Copy out the data below. Leave nothing out and alter nothing.
── Records provided
Computed values

IrRu₃Zr₂ (space group #166), +0.75% (0001) biaxial strain | r²SCAN | strain normal to the (0001) plane: -0.685 %
Co₅Ni₄Rh (space group #156), -1.5% (0001) biaxial strain | PBEsol | strain normal to the (0001) plane: 0.955 %
Ag₄SrZn (space group #187), +1% (0001) biaxial strain | r²SCAN | strain normal to the (0001) plane: -0.734 %
CoIn₈ (space group #189), +0.75% (0001) biaxial strain | r²SCAN | strain normal to the (0001) plane: -1.135 %
Co₂Ga₂Ge (space group #164), -1% (0001) biaxial strain | r²SCAN | strain normal to the (0001) plane: 0.659 %
Ga₂Mg₂S₅ (space group #164), +2% (0001) biaxial strain | HSE06+D3 | strain normal to the (0001) plane: -0.830 %
rhombohedral LaNiO₃, +1.5% (0001) biaxial strain | r²SCAN | strain normal to the (0001) plane: -1.182 %
aluminum phosphate (space group #181), -1% (0001) biaxial strain | r²SCAN | strain normal to the (0001) plane: 1.246 %
CaCd₂P₂ (space group #164), -2% (0001) biaxial strain | PBEsol | strain normal to the (0001) plane: 1.451 %
CdMgO₆Zn₄ (space group #143), -3% (0001) biaxial strain | HSE06 | strain normal to the (0001) plane: 2.929 %
BaLuO₈P₂ (space group #164), +1% (0001) biaxial strain | r²SCAN | strain normal to the (0001) plane: -0.860 %
Hf₂N₂Se (space group #194), -1.6% (0001) biaxial strain | r²SCAN | strain normal to the (0001) plane: 1.133 %
Mo3S4Te2 (space group P3m1), -1% biaxial strain in the (0001) plane | r2SCAN+D3(BJ) | strain normal to the (0001) plane: 0.344 %
AlB2-type chromium diboride, +1% (0001) biaxial strain | PBEsol | strain normal to the (0001) plane: -2.082 %
AsC₂Hf₄Se (space group #187), -2.25% (0001) biaxial strain | r²SCAN | strain normal to the (0001) plane: 1.591 %
Al₂Cd₂Se₃Te₂ (space group #164), -1.5% (0001) biaxial strain | HSE06+D3 | strain normal to the (0001) plane: 0.915 %
MoS₄Ti (space group #187), +2% (0001) biaxial strain | r2SCAN+D3(BJ) | strain normal to the (0001) plane: -0.748 %
Ni3Ti-type Pt₃Ti, +1% (0001) biaxial strain | r²SCAN | strain normal to the (0001) plane: -0.775 %
CuGeLa (space group #187), +0.75% (0001) biaxial strain | r²SCAN | strain normal to the (0001) plane: -0.431 %
KO₃Ru (space group #148), +3% (0001) biaxial strain | r²SCAN | strain normal to the (0001) plane: -1.639 %
GaPdY (space group #189), -2.4% (0001) biaxial strain | r²SCAN | strain normal to the (0001) plane: 3.946 %
Al₆CoNb₄Pt (space group #164), -2.4% (0001) biaxial strain | r²SCAN | strain normal to the (0001) plane: 1.723 %
HfSnSe4 (space group P-3m1), +2% biaxial strain in the (0001) plane | r2SCAN+D3(BJ) | strain normal to the (0001) plane: -1.173 %
Pd3Si4 (space group R-3m), -1.2% biaxial strain in the (0001) plane | r²SCAN | strain normal to the (0001) plane: 1.196 %
β-indium monoselenide, -1% (0001) biaxial strain | r2SCAN+D3(BJ) | strain normal to the (0001) plane: 0.680 %
Fe₃MnSi₄ (space group #146), -0.8% (0001) biaxial strain | PBEsol | strain normal to the (0001) plane: 0.461 %
As₂Sn₂Te₅ (space group #164), -0.5% (0001) biaxial strain | r2SCAN+rVV10 | strain normal to the (0001) plane: 0.642 %
CdPb₃Te₄ (space group #166), -1.2% (0001) biaxial strain | HSE06 | strain normal to the (0001) plane: 1.259 %
CdMg₇S₆Se₂ (space group #156), +2% (0001) biaxial strain | HSE06 | strain normal to the (0001) plane: -1.542 %
ScPdCu3Ni (space group R3m), +1% biaxial strain in the (0001) plane | r²SCAN | strain normal to the (0001) plane: -0.856 %
Cl₃Si (space group #148), -0.8% (0001) biaxial strain | HSE06+D3 | strain normal to the (0001) plane: 0.071 %
Be₂S₇Zn₅ (space group #160), +1% (0001) biaxial strain | HSE06 | strain normal to the (0001) plane: -0.531 %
────
Answer for the task:
Computed values

IrRu₃Zr₂ (space group #166), +0.75% (0001) biaxial strain | r²SCAN | strain normal to the (0001) plane: -0.685 %
Co₅Ni₄Rh (space group #156), -1.5% (0001) biaxial strain | PBEsol | strain normal to the (0001) plane: 0.955 %
Ag₄SrZn (space group #187), +1% (0001) biaxial strain | r²SCAN | strain normal to the (0001) plane: -0.734 %
CoIn₈ (space group #189), +0.75% (0001) biaxial strain | r²SCAN | strain normal to the (0001) plane: -1.135 %
Co₂Ga₂Ge (space group #164), -1% (0001) biaxial strain | r²SCAN | strain normal to the (0001) plane: 0.659 %
Ga₂Mg₂S₅ (space group #164), +2% (0001) biaxial strain | HSE06+D3 | strain normal to the (0001) plane: -0.830 %
rhombohedral LaNiO₃, +1.5% (0001) biaxial strain | r²SCAN | strain normal to the (0001) plane: -1.182 %
aluminum phosphate (space group #181), -1% (0001) biaxial strain | r²SCAN | strain normal to the (0001) plane: 1.246 %
CaCd₂P₂ (space group #164), -2% (0001) biaxial strain | PBEsol | strain normal to the (0001) plane: 1.451 %
CdMgO₆Zn₄ (space group #143), -3% (0001) biaxial strain | HSE06 | strain normal to the (0001) plane: 2.929 %
BaLuO₈P₂ (space group #164), +1% (0001) biaxial strain | r²SCAN | strain normal to the (0001) plane: -0.860 %
Hf₂N₂Se (space group #194), -1.6% (0001) biaxial strain | r²SCAN | strain normal to the (0001) plane: 1.133 %
Mo3S4Te2 (space group P3m1), -1% biaxial strain in the (0001) plane | r2SCAN+D3(BJ) | strain normal to the (0001) plane: 0.344 %
AlB2-type chromium diboride, +1% (0001) biaxial strain | PBEsol | strain normal to the (0001) plane: -2.082 %
AsC₂Hf₄Se (space group #187), -2.25% (0001) biaxial strain | r²SCAN | strain normal to the (0001) plane: 1.591 %
Al₂Cd₂Se₃Te₂ (space group #164), -1.5% (0001) biaxial strain | HSE06+D3 | strain normal to the (0001) plane: 0.915 %
MoS₄Ti (space group #187), +2% (0001) biaxial strain | r2SCAN+D3(BJ) | strain normal to the (0001) plane: -0.748 %
Ni3Ti-type Pt₃Ti, +1% (0001) biaxial strain | r²SCAN | strain normal to the (0001) plane: -0.775 %
CuGeLa (space group #187), +0.75% (0001) biaxial strain | r²SCAN | strain normal to the (0001) plane: -0.431 %
KO₃Ru (space group #148), +3% (0001) biaxial strain | r²SCAN | strain normal to the (0001) plane: -1.639 %
GaPdY (space group #189), -2.4% (0001) biaxial strain | r²SCAN | strain normal to the (0001) plane: 3.946 %
Al₆CoNb₄Pt (space group #164), -2.4% (0001) biaxial strain | r²SCAN | strain normal to the (0001) plane: 1.723 %
HfSnSe4 (space group P-3m1), +2% biaxial strain in the (0001) plane | r2SCAN+D3(BJ) | strain normal to the (0001) plane: -1.173 %
Pd3Si4 (space group R-3m), -1.2% biaxial strain in the (0001) plane | r²SCAN | strain normal to the (0001) plane: 1.196 %
β-indium monoselenide, -1% (0001) biaxial strain | r2SCAN+D3(BJ) | strain normal to the (0001) plane: 0.680 %
Fe₃MnSi₄ (space group #146), -0.8% (0001) biaxial strain | PBEsol | strain normal to the (0001) plane: 0.461 %
As₂Sn₂Te₅ (space group #164), -0.5% (0001) biaxial strain | r2SCAN+rVV10 | strain normal to the (0001) plane: 0.642 %
CdPb₃Te₄ (space group #166), -1.2% (0001) biaxial strain | HSE06 | strain normal to the (0001) plane: 1.259 %
CdMg₇S₆Se₂ (space group #156), +2% (0001) biaxial strain | HSE06 | strain normal to the (0001) plane: -1.542 %
ScPdCu3Ni (space group R3m), +1% biaxial strain in the (0001) plane | r²SCAN | strain normal to the (0001) plane: -0.856 %
Cl₃Si (space group #148), -0.8% (0001) biaxial strain | HSE06+D3 | strain normal to the (0001) plane: 0.071 %
Be₂S₇Zn₅ (space group #160), +1% (0001) biaxial strain | HSE06 | strain normal to the (0001) plane: -0.531 %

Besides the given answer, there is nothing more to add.